What you will do> Please reproduce, exactly and in full, the lines running from the one that contains "r2SCAN on HSE06" to the end of the entries.

Extracted information>
harmonic transition-state theory on r2SCAN+rVV10//rev-vdW-DF2 predicts that the reaction Ta(N(CH3)2)3(NH3)* → Ta(N(CH3)2)2(NH3)* + N(CH3)2* on N-terminated ε-TaN(10-11) (remark: the same calculation in rev-vdW-DF2 missed its lab check on barriers) has a log10 of the forward rate constant in s⁻¹ (200 °C) of 8.5, a log10 of the forward rate constant in s⁻¹ (300 °C) of 9.3, a log10 of the forward rate constant in s⁻¹ (400 °C) of 9.9 and a log10 of the backward rate constant in s⁻¹ (300 °C, per site at unit coverages) of -1.5.
transition-state theory on optB88-vdW//r2SCAN+rVV10 gives tricarbonyl(cycloheptatriene)molybdenum adsorbed on a full inhibitor layer of butanethiol (bound by BuSH → C4H9S* + ½ H2; 5.6 per nm²), less one molecule per cell, on TiN (100), bare (1.78 nm² supercell, gas pressure 10 Pa) (remark: not checked against measurements; the reference layer relaxed to a lower form; with estimated vibrations) a log10 of the equilibrium fractional coverage by the intact molecule, ignoring reactions (250 °C) of -7.8.
B2GP-PLYP-D3(BJ)//ωB97X-D3(BJ) gives the gas-phase electron-impact dissociative ionization e + Si(GeH$_3$)F$_3$ → Si(GeH$_3$)F$_2$⁺ + F + 2e (remark: not checked against measurements) a thermochemical threshold energy at 0 K of 14.15 eV.
DD-PBE0 predicts that O vacancy in amorphous Ga–Zn–O with a cation ratio Ga:Zn of 1:5 (150-atom model no. 3, E$_F$ = E$_{CBM}$, chemical potential from ½O$_2$) (remark: a learned potential made the glass; not checked against measurements) has a formation energy at the most stable site (charge +2) of 4.02 eV and a formation energy at the most stable site (charge 0) of 2.54 eV.
r2SCAN+rVV10 predicts that non-polar orthorhombic (Pbcn) Hf0.5Zr0.5O2 with Al on 12.5% of the cation sites and F on 6.25% of the anion sites (stress-free, one quasi-random Hf14Zr14Al4O60F4 cell) (remark: not checked against measurements) has a calculated band gap (counting any defect levels) of 4.62 eV.
r2SCAN+rVV10 gives a substrate-free HfO$_2$ film 2 cation layers thick, cut parallel to the (111) plane of the monoclinic P21/c crystal (4 H$_2$O(ads) per side per cell, cell area 49 Å²) (remark: not checked against measurements) a surface stress along the cell's 7.26 Å edge (positive if tensile) of 1.24 N/m, a surface stress perpendicular to the cell's 7.26 Å edge (positive if tensile) of -0.45 N/m and a magnitude of the shear surface stress along the cell's 7.26 Å edge of 0.27 N/m.
r2SCAN with semicore states predicts that an O atom (bonded to 1 In, 2 Ga and 1 Zn at 1.86 to 2.56 Å) in a-InGaZnO$_4$ model prepared by cooling at 3 K/ps (quenched, defect-free, sample ID 3) (remark: such values missed their lab check; a learned potential made the glass) has a quadrupole coupling C_Q of ¹⁷O of -3.22 MHz.
LAK on r2SCAN geometries gives an O atom (bonded to 3 In; 2.86 Å from the defect) at an O vacancy holding one H (charge +1; as H on metal; the missing O was bonded to 4 In; nearest metals In at 2.2 Å, In at 2.2 Å, In at 2.5 Å, In at 3.1 Å and Zn at 3.4 Å) in amorphous oxide with a metal composition of In:Ga:Zn = 10:1:1 (remark: such values missed their lab check; a learned potential made the glass) a quadrupole coupling C_Q of ¹⁷O of 4.72 MHz.
RPBE gives rock-salt TiC (Fm-3m) a lattice constant a of 4.3593 Å. Experiment gives it a = 4.328 Å (B1 (NaCl), MC_x).
DFT-r2SCAN gives the complex formed by H in an interstitial position and Fe substituting for Ga in β-gallia (charge +1, at a 6-fold site of Ga, Cs symmetry, local vibrational mode: the 3rd highest of 3, a bend or wag of H across its bond to O) a share of the mode's kinetic energy (on the defect's H) of 0.96 and a share of the mode's kinetic energy (on an O 1.06 Å from the defect's H) of 0.02.
DFT (LDA) predicts that wurtzite AlN with Ca on 12.5% of the cation sites and Hf on 12.5% of the cation sites (stress-free, one quasi-random Al36Ca6Hf6N48 cell) (remark: the same calculation in r2SCAN+rVV10 missed its lab check) has an electromechanical coupling kt² of 15.9 %.
r2SCAN+rVV10 gives the reaction C4H7O* + H2O → butanal + OH* at a full inhibitor layer of butanal (bound by butanal → C4H7O* + ½ H2; 5.9 per nm²) on bare molybdenum(110) (supercell area of 1.54 nm²) (remark: this method missed its lab check on layers' densities and losses; a higher saddle may lie on the way; the reference surface relaxed to a lower form) an activation barrier (from the adsorbed state) of 0.62 eV and a transition-state energy (relative to the separated reactants) of 0.41 eV.
r2SCAN+rVV10 predicts that (Ca, W)-codoped t-Hf$_{0.5}$Zr$_{0.5}$O$_2$ (P42/nmc) with dopants on 6.25% and 6.25% of cation sites, respectively (stress-free, Hf$_{14}$Zr$_{14}$Ca$_2$W$_2$O$_{64}$ SQS supercell, one configuration) (remark: this method missed its lab check; the tetragonal cell is distorted, and is tetragonal only on average) has an energy relative to the polar Pca21 phase of 7.6 meV per formula unit.
B2GP-PLYP-D3(BJ)//ωB97X-D3(BJ) gives the gas-phase dissociative electron attachment e⁻ + PhCF3 → C7H5F2⁻ (SMILES F[C](F)c1ccccc1) + F (parent molecule: trifluoromethylbenzene) (remark: not checked against measurements) a thermochemical threshold energy at 0 K of 4.00 eV.
r2SCAN+rVV10 gives AsH2(tBu) adsorbed on hydroxylated α-Al2O3(0001), with 15.3 bridging OH per nm² (molecularly adsorbed at 0.73 per nm²) a net Bader charge on the adsorbate of 0.03 e and a vacuum level shift on adsorption of -0.10 eV.
r2SCAN on a learned potential's geometries gives an extra O atom in amorphous TaC (mean over cells) (remark: a learned potential made the glass; too high, as those sites weren't relaxed in DFT) a median energy of its other sites above the most stable of 4.35 eV.
harmonic transition-state theory on r2SCAN+rVV10//rev-vdW-DF2 gives cleavage of iodine from surface-bound SiH$_2$I, with SiH$_2$ and I both staying adsorbed, on NbSi$_2$(10$\bar{1}$2) terminated by silicon (remark: the same calculation in rev-vdW-DF2 missed its lab check on barriers; a bond is so stretched that an adsorbate may be little more than its pieces; the saddle has no imaginary mode on a rigid slab) a log10 of the forward rate constant in s⁻¹ (200 °C) of 12.2, a log10 of the forward rate constant in s⁻¹ (300 °C) of 12.2 and a log10 of the forward rate constant in s⁻¹ (400 °C) of 12.2.
rev-vdW-DF2//r2SCAN+rVV10 predicts that a full inhibitor layer of N,N-dimethylaniline (bound by PhNMe2 → C8H10N* + ½ H2) on bare W(110) (1.48 nm² cell, 2.0 molecules per nm²) (remark: r2SCAN+rVV10 missed its lab check on layers' densities and losses) has a mean reaction energy per molecule of -2.71 eV and a reaction energy of putting back the most weakly held molecule of -2.25 eV.
ωB97M-V//ωB97X-D3(BJ) gives the gas-phase dissociation GeMe2I⁺ → GeMe2⁺ + I (remark: not checked against measurements) a dissociation energy at 0 K of 2.86 eV.
DFT-HSE06 predicts that a near-interface C dangling bond (top-layer C_Si, three C–C back bonds) in model 4 of polar-face 4H-SiC/SiO$_2$ (depth 1.1 Å in the 4H-SiC, SiO$_2$ on Si-face (0001), interface 1) (remark: one site in one model; this method missed its lab check) has an isotropic C-13 hyperfine coupling of the atom with the most spin (charge state 0) of 177.4 MHz.
DFT-PBEsol gives wurtzite Al0.75Sc0.25N with Ca on 8.33% of the cation sites and Zr on 8.33% of the cation sites (stress-free, one quasi-random Al28Sc12Zr4Ca4N48 cell) a static permittivity perpendicular to c (at fixed strain) of 10.70 and a static permittivity along c (at fixed strain) of 15.92.
r2SCAN on HSE06 geometries predicts that Pt substituting for Ga in gallium(III) nitride (charge 0, spin 3/2, about C3v symmetry, nucleus: Ga with 4 N at 1.94 to 1.95 Å, 3.22 Å from the atom with the most spin, mean of 3 alike) (remark: the isotropic part lacks core polarization; in a test radical the isotropic part was over 25% off the all-electron value) has an isotropic ⁶⁹Ga hyperfine coupling a of -3.52 MHz and an axial ⁶⁹Ga hyperfine coupling b (A∥ = a + 2b) of 0.84 MHz.
ωB97X-D3(BJ) gives the transition state of the gas-phase silylation Rh(acac)(cod) + Si2H6 → Rh(SiH3)(cod) + SiH3OC(CH3)(CHC(CH3)(O)) (singlet path, step 2 of 2; acac: acetylacetonate, cod: 1,5-cyclooctadiene) a Rh-O distance (bond that the reaction breaks) of 2.25 Å, a Rh-O Mayer bond order (bond that the reaction breaks) of 0.36, a Si-Si distance (bond that the reaction breaks) of 3.07 Å, a Si-Si Mayer bond order (bond that the reaction breaks) of 0.10, a Rh-Si distance (bond that the reaction forms) of 2.29 Å and a Rh-Si Mayer bond order (bond that the reaction forms) of 0.92.
ωB97M-V//r2SCAN+rVV10 with a CCSD(T) cluster correction predicts that the reaction N-H* + SiMe3Cl → N-SiMe3* + HCl (first ligand exchange) on β-Si$_3$N$_4$(0001) surface with 6.0 NH$_2$/nm² and 6.0 NH/nm² (surface supercell of 1.50 nm²) (remark: r2SCAN+rVV10 missed its lab check on barriers) has an activation barrier (from the adsorbed state) of 1.06 eV, a transition-state energy (relative to the separated reactants) of 0.59 eV, a reverse barrier (from an intermediate) of 0.51 eV and an overall barrier (largest rise from any state to a later one, desorption included) of 1.06 eV.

Response to the task>
r2SCAN on HSE06 geometries predicts that Pt substituting for Ga in gallium(III) nitride (charge 0, spin 3/2, about C3v symmetry, nucleus: Ga with 4 N at 1.94 to 1.95 Å, 3.22 Å from the atom with the most spin, mean of 3 alike) (remark: the isotropic part lacks core polarization; in a test radical the isotropic part was over 25% off the all-electron value) has an isotropic ⁶⁹Ga hyperfine coupling a of -3.52 MHz and an axial ⁶⁹Ga hyperfine coupling b (A∥ = a + 2b) of 0.84 MHz.
ωB97X-D3(BJ) gives the transition state of the gas-phase silylation Rh(acac)(cod) + Si2H6 → Rh(SiH3)(cod) + SiH3OC(CH3)(CHC(CH3)(O)) (singlet path, step 2 of 2; acac: acetylacetonate, cod: 1,5-cyclooctadiene) a Rh-O distance (bond that the reaction breaks) of 2.25 Å, a Rh-O Mayer bond order (bond that the reaction breaks) of 0.36, a Si-Si distance (bond that the reaction breaks) of 3.07 Å, a Si-Si Mayer bond order (bond that the reaction breaks) of 0.10, a Rh-Si distance (bond that the reaction forms) of 2.29 Å and a Rh-Si Mayer bond order (bond that the reaction forms) of 0.92.
ωB97M-V//r2SCAN+rVV10 with a CCSD(T) cluster correction predicts that the reaction N-H* + SiMe3Cl → N-SiMe3* + HCl (first ligand exchange) on β-Si$_3$N$_4$(0001) surface with 6.0 NH$_2$/nm² and 6.0 NH/nm² (surface supercell of 1.50 nm²) (remark: r2SCAN+rVV10 missed its lab check on barriers) has an activation barrier (from the adsorbed state) of 1.06 eV, a transition-state energy (relative to the separated reactants) of 0.59 eV, a reverse barrier (from an intermediate) of 0.51 eV and an overall barrier (largest rise from any state to a later one, desorption included) of 1.06 eV.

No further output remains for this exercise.